## What you have to do
Retype, word for word, each line between the lines holding "DFT results" and "E_f 0.03 eV/atom", inclusive, and leave the rest of the data alone.

***** The records *****

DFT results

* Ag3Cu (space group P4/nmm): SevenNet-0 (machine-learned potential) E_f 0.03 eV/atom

*****
***** The records *****

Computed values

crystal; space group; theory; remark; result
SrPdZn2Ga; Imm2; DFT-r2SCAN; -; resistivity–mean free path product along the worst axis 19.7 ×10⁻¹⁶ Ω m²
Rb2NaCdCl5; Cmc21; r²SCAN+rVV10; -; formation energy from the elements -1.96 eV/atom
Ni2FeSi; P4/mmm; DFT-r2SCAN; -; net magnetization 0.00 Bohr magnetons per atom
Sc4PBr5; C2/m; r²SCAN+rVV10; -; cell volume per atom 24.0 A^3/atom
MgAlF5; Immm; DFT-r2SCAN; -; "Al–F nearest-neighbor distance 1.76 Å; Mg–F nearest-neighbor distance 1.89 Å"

*****

## Final answer
DFT results

* Ag3Cu (space group P4/nmm): SevenNet-0 (machine-learned potential) E_f 0.03 eV/atom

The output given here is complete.